WHAT YOU SHOULD DO → Only one stretch of the data below is wanted: the lines from the one with "a (0001)-oriented Pt₅Te₆" through the one with "a (111̄)-oriented LaInBi₂", repeated exactly.

--- STUDY MATERIAL ---

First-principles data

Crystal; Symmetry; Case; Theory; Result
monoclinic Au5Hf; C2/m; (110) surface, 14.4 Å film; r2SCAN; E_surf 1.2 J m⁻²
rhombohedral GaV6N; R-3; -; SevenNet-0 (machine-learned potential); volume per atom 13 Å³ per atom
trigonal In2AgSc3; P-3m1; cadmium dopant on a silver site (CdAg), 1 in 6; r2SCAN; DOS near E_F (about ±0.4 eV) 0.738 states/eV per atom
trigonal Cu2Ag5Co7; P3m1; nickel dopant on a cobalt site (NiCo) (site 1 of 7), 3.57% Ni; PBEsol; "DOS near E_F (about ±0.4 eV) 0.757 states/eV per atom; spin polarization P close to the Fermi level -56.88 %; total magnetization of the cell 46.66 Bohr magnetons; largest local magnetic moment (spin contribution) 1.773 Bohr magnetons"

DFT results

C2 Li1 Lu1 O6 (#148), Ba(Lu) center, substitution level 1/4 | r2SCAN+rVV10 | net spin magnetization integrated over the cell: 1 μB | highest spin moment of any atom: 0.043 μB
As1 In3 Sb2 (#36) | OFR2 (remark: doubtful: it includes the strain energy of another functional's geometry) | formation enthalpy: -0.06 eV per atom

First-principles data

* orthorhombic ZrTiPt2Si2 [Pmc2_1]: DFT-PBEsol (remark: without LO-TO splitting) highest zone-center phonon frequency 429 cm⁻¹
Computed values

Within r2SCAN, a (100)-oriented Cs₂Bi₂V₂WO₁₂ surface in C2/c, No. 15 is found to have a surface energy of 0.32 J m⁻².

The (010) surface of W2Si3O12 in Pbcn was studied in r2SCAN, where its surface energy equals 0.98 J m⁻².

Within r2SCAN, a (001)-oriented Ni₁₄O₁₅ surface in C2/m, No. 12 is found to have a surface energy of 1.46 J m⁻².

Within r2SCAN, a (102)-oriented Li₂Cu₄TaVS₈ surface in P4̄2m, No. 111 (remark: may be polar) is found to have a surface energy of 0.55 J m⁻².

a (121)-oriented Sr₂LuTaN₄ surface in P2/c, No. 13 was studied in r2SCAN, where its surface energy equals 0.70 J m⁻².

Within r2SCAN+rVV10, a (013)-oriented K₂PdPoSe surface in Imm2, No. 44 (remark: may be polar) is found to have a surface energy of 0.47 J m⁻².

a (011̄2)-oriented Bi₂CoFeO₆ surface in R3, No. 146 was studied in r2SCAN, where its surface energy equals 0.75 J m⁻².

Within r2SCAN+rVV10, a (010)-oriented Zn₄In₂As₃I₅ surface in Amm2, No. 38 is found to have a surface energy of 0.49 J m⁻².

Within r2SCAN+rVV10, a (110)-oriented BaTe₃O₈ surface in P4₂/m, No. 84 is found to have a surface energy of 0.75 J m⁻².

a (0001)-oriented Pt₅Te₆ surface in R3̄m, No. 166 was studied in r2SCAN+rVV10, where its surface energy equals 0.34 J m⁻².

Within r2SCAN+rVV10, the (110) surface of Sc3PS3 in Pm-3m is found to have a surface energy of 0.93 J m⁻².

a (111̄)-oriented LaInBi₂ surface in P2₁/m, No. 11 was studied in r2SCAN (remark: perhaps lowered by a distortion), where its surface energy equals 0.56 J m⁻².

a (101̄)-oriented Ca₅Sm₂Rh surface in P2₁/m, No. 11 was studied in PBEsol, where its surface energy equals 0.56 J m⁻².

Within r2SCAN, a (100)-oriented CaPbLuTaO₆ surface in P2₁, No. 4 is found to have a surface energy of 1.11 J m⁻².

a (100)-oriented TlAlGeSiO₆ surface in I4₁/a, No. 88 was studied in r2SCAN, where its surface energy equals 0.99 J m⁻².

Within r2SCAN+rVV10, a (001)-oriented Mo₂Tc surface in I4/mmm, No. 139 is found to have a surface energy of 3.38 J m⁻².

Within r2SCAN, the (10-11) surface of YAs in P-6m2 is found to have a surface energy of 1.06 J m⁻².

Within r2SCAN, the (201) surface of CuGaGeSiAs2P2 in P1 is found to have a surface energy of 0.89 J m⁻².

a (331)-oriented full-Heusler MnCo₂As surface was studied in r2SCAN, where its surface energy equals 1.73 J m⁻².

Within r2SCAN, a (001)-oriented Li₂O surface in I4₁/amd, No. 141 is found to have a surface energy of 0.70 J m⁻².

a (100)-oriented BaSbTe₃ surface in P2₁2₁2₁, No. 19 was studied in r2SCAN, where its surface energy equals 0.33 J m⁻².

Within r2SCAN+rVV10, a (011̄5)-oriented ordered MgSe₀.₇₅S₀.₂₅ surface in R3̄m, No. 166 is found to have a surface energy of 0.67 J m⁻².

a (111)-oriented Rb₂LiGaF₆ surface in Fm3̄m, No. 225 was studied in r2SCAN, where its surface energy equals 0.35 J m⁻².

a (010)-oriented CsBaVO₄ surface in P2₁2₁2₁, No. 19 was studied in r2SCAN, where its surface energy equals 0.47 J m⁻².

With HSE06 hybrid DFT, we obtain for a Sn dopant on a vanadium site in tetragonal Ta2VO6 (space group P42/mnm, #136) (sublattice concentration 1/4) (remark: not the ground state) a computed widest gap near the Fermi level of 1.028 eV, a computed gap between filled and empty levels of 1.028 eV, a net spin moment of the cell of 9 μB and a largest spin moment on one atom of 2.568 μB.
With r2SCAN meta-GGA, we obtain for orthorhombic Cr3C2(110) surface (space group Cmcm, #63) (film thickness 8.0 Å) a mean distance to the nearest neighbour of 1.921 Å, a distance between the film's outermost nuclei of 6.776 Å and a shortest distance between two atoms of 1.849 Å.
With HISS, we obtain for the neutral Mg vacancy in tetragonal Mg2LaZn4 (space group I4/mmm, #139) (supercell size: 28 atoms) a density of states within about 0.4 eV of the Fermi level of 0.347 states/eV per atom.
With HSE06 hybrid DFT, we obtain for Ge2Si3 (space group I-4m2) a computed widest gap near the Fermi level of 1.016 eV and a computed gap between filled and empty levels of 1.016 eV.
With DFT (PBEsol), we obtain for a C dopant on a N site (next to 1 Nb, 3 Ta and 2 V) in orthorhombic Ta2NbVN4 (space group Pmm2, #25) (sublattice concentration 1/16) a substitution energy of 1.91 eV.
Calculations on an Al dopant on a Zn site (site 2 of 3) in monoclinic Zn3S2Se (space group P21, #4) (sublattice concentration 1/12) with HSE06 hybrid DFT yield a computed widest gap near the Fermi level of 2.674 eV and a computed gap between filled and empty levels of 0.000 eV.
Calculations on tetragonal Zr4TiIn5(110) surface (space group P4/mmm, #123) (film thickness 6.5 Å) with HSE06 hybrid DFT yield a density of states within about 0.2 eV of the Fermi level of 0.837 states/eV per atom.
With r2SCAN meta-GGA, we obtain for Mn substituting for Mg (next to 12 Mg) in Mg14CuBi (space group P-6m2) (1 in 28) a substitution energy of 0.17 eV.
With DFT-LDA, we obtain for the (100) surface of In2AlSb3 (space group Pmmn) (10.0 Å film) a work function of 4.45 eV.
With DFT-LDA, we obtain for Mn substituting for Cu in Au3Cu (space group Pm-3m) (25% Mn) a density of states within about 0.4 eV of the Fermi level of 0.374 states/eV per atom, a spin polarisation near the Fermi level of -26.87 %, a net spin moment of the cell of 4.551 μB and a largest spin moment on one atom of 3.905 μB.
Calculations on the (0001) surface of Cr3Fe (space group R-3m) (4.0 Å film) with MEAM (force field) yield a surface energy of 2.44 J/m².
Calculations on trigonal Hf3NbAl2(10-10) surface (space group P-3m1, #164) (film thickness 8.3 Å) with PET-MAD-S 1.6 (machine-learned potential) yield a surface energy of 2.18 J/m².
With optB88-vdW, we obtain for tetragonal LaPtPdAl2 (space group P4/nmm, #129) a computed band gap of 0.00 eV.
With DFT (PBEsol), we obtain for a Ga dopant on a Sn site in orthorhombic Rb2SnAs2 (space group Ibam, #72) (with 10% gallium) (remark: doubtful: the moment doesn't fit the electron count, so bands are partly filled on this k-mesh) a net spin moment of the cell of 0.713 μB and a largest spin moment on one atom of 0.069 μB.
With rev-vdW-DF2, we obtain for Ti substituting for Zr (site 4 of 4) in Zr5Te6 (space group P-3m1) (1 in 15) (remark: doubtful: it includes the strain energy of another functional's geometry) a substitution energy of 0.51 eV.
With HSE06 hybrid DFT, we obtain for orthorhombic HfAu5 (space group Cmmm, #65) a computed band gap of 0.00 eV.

---

EXERCISE RESPONSE →
a (0001)-oriented Pt₅Te₆ surface in R3̄m, No. 166 was studied in r2SCAN+rVV10, where its surface energy equals 0.34 J m⁻².

Within r2SCAN+rVV10, the (110) surface of Sc3PS3 in Pm-3m is found to have a surface energy of 0.93 J m⁻².

a (111̄)-oriented LaInBi₂ surface in P2₁/m, No. 11 was studied in r2SCAN (remark: perhaps lowered by a distortion), where its surface energy equals 0.56 J m⁻².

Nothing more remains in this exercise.